### EXERCISE DETAILS
What you return must match the listing word for word.

### DATA
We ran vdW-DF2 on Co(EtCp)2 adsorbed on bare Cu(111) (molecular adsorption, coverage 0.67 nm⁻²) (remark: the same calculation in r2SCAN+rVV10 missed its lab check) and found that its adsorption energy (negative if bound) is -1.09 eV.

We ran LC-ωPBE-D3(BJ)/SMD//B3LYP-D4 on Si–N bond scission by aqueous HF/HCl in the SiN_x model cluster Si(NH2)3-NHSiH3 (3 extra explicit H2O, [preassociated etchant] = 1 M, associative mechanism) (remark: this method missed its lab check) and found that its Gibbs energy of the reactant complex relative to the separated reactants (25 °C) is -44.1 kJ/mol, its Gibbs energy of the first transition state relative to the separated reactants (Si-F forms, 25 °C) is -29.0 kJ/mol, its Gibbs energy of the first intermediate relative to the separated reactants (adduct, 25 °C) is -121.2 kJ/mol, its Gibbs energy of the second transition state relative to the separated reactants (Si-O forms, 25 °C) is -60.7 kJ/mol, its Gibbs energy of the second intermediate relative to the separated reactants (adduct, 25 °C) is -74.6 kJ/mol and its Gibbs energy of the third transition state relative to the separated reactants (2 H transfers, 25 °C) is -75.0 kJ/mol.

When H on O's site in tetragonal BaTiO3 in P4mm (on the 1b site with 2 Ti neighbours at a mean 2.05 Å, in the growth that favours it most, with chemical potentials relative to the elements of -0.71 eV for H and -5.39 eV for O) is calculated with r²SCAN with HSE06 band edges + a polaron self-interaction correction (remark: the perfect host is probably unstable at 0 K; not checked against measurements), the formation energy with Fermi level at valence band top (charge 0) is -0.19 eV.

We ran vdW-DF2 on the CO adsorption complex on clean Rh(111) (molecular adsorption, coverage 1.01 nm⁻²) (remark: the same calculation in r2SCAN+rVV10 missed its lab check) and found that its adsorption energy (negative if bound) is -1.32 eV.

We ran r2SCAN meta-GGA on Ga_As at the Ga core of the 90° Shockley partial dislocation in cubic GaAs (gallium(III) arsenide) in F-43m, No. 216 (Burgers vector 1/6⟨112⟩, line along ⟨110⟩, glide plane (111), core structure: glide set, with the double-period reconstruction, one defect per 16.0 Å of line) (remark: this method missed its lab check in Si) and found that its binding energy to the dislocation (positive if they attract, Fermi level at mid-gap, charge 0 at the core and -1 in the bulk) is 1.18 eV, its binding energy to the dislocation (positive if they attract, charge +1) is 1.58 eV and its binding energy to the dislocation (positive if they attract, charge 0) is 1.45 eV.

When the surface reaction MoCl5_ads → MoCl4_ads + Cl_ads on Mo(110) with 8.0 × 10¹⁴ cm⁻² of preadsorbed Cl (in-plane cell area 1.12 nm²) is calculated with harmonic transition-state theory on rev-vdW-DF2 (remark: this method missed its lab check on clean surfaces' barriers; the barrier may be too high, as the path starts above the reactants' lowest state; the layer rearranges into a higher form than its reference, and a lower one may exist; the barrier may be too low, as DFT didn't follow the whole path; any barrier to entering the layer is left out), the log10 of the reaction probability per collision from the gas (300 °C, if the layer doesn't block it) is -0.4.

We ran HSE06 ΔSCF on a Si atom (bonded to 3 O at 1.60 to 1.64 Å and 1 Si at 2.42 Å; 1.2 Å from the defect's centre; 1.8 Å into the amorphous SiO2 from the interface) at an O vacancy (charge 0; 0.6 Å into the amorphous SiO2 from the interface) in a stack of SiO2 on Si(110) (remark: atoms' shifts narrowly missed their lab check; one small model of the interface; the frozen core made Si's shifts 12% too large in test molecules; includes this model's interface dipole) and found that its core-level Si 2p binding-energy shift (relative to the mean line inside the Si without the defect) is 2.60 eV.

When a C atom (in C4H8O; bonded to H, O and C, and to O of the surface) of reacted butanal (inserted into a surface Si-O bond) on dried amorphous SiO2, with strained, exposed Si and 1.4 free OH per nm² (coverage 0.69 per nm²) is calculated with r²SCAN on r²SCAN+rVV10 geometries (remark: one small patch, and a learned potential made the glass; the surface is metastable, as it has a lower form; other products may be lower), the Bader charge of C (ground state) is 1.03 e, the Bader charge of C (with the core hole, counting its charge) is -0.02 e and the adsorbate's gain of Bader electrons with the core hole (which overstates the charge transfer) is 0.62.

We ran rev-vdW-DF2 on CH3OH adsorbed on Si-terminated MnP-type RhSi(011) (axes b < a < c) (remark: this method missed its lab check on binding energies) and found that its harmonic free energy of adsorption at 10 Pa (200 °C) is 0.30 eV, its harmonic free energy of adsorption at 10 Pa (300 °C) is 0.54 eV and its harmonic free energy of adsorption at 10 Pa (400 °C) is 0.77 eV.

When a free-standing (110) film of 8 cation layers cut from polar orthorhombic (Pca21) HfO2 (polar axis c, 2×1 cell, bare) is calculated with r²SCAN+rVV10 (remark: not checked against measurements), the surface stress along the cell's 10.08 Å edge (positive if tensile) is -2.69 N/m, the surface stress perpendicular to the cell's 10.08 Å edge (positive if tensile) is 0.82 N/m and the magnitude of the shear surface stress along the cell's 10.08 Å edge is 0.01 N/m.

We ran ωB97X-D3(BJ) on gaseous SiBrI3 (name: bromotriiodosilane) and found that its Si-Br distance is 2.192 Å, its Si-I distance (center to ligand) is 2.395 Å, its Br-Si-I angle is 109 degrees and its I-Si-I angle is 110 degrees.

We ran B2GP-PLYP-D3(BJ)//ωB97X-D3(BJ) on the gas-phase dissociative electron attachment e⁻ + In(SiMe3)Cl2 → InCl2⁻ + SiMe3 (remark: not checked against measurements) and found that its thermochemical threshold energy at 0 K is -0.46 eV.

### WRITTEN SOLUTION
We ran vdW-DF2 on Co(EtCp)2 adsorbed on bare Cu(111) (molecular adsorption, coverage 0.67 nm⁻²) (remark: the same calculation in r2SCAN+rVV10 missed its lab check) and found that its adsorption energy (negative if bound) is -1.09 eV.

We ran LC-ωPBE-D3(BJ)/SMD//B3LYP-D4 on Si–N bond scission by aqueous HF/HCl in the SiN_x model cluster Si(NH2)3-NHSiH3 (3 extra explicit H2O, [preassociated etchant] = 1 M, associative mechanism) (remark: this method missed its lab check) and found that its Gibbs energy of the reactant complex relative to the separated reactants (25 °C) is -44.1 kJ/mol, its Gibbs energy of the first transition state relative to the separated reactants (Si-F forms, 25 °C) is -29.0 kJ/mol, its Gibbs energy of the first intermediate relative to the separated reactants (adduct, 25 °C) is -121.2 kJ/mol, its Gibbs energy of the second transition state relative to the separated reactants (Si-O forms, 25 °C) is -60.7 kJ/mol, its Gibbs energy of the second intermediate relative to the separated reactants (adduct, 25 °C) is -74.6 kJ/mol and its Gibbs energy of the third transition state relative to the separated reactants (2 H transfers, 25 °C) is -75.0 kJ/mol.

When H on O's site in tetragonal BaTiO3 in P4mm (on the 1b site with 2 Ti neighbours at a mean 2.05 Å, in the growth that favours it most, with chemical potentials relative to the elements of -0.71 eV for H and -5.39 eV for O) is calculated with r²SCAN with HSE06 band edges + a polaron self-interaction correction (remark: the perfect host is probably unstable at 0 K; not checked against measurements), the formation energy with Fermi level at valence band top (charge 0) is -0.19 eV.

We ran vdW-DF2 on the CO adsorption complex on clean Rh(111) (molecular adsorption, coverage 1.01 nm⁻²) (remark: the same calculation in r2SCAN+rVV10 missed its lab check) and found that its adsorption energy (negative if bound) is -1.32 eV.

We ran r2SCAN meta-GGA on Ga_As at the Ga core of the 90° Shockley partial dislocation in cubic GaAs (gallium(III) arsenide) in F-43m, No. 216 (Burgers vector 1/6⟨112⟩, line along ⟨110⟩, glide plane (111), core structure: glide set, with the double-period reconstruction, one defect per 16.0 Å of line) (remark: this method missed its lab check in Si) and found that its binding energy to the dislocation (positive if they attract, Fermi level at mid-gap, charge 0 at the core and -1 in the bulk) is 1.18 eV, its binding energy to the dislocation (positive if they attract, charge +1) is 1.58 eV and its binding energy to the dislocation (positive if they attract, charge 0) is 1.45 eV.

When the surface reaction MoCl5_ads → MoCl4_ads + Cl_ads on Mo(110) with 8.0 × 10¹⁴ cm⁻² of preadsorbed Cl (in-plane cell area 1.12 nm²) is calculated with harmonic transition-state theory on rev-vdW-DF2 (remark: this method missed its lab check on clean surfaces' barriers; the barrier may be too high, as the path starts above the reactants' lowest state; the layer rearranges into a higher form than its reference, and a lower one may exist; the barrier may be too low, as DFT didn't follow the whole path; any barrier to entering the layer is left out), the log10 of the reaction probability per collision from the gas (300 °C, if the layer doesn't block it) is -0.4.

We ran HSE06 ΔSCF on a Si atom (bonded to 3 O at 1.60 to 1.64 Å and 1 Si at 2.42 Å; 1.2 Å from the defect's centre; 1.8 Å into the amorphous SiO2 from the interface) at an O vacancy (charge 0; 0.6 Å into the amorphous SiO2 from the interface) in a stack of SiO2 on Si(110) (remark: atoms' shifts narrowly missed their lab check; one small model of the interface; the frozen core made Si's shifts 12% too large in test molecules; includes this model's interface dipole) and found that its core-level Si 2p binding-energy shift (relative to the mean line inside the Si without the defect) is 2.60 eV.

When a C atom (in C4H8O; bonded to H, O and C, and to O of the surface) of reacted butanal (inserted into a surface Si-O bond) on dried amorphous SiO2, with strained, exposed Si and 1.4 free OH per nm² (coverage 0.69 per nm²) is calculated with r²SCAN on r²SCAN+rVV10 geometries (remark: one small patch, and a learned potential made the glass; the surface is metastable, as it has a lower form; other products may be lower), the Bader charge of C (ground state) is 1.03 e, the Bader charge of C (with the core hole, counting its charge) is -0.02 e and the adsorbate's gain of Bader electrons with the core hole (which overstates the charge transfer) is 0.62.

We ran rev-vdW-DF2 on CH3OH adsorbed on Si-terminated MnP-type RhSi(011) (axes b < a < c) (remark: this method missed its lab check on binding energies) and found that its harmonic free energy of adsorption at 10 Pa (200 °C) is 0.30 eV, its harmonic free energy of adsorption at 10 Pa (300 °C) is 0.54 eV and its harmonic free energy of adsorption at 10 Pa (400 °C) is 0.77 eV.

When a free-standing (110) film of 8 cation layers cut from polar orthorhombic (Pca21) HfO2 (polar axis c, 2×1 cell, bare) is calculated with r²SCAN+rVV10 (remark: not checked against measurements), the surface stress along the cell's 10.08 Å edge (positive if tensile) is -2.69 N/m, the surface stress perpendicular to the cell's 10.08 Å edge (positive if tensile) is 0.82 N/m and the magnitude of the shear surface stress along the cell's 10.08 Å edge is 0.01 N/m.

We ran ωB97X-D3(BJ) on gaseous SiBrI3 (name: bromotriiodosilane) and found that its Si-Br distance is 2.192 Å, its Si-I distance (center to ligand) is 2.395 Å, its Br-Si-I angle is 109 degrees and its I-Si-I angle is 110 degrees.

We ran B2GP-PLYP-D3(BJ)//ωB97X-D3(BJ) on the gas-phase dissociative electron attachment e⁻ + In(SiMe3)Cl2 → InCl2⁻ + SiMe3 (remark: not checked against measurements) and found that its thermochemical threshold energy at 0 K is -0.46 eV.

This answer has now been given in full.